* [TASK OBJECTIVE] From the records, return each line that has the word "cell" in it.

* [SOURCE DATA]

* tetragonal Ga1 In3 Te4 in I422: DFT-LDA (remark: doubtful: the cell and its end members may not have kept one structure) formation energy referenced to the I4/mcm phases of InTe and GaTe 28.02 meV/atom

...

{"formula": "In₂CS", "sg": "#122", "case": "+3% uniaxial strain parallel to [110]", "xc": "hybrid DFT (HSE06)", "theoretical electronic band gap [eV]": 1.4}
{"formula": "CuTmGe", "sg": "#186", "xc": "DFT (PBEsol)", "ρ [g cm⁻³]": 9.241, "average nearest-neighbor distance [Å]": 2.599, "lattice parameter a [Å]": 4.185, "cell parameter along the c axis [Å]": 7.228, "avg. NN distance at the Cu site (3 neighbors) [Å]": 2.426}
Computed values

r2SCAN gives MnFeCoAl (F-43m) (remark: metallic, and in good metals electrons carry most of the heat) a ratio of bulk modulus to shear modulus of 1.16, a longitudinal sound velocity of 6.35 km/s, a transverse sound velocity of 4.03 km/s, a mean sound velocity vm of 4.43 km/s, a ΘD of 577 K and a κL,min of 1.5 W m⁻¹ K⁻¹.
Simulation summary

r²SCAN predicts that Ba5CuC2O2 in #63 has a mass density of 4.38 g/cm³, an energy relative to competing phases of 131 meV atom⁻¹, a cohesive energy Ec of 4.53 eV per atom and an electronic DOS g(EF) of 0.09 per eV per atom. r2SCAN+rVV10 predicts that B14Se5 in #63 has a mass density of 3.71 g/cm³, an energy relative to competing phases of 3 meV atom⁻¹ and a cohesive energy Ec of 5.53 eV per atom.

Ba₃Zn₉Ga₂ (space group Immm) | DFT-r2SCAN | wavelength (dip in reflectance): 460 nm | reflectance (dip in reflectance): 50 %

* [REPLY]
* tetragonal Ga1 In3 Te4 in I422: DFT-LDA (remark: doubtful: the cell and its end members may not have kept one structure) formation energy referenced to the I4/mcm phases of InTe and GaTe 28.02 meV/atom
{"formula": "CuTmGe", "sg": "#186", "xc": "DFT (PBEsol)", "ρ [g cm⁻³]": 9.241, "average nearest-neighbor distance [Å]": 2.599, "lattice parameter a [Å]": 4.185, "cell parameter along the c axis [Å]": 7.228, "avg. NN distance at the Cu site (3 neighbors) [Å]": 2.426}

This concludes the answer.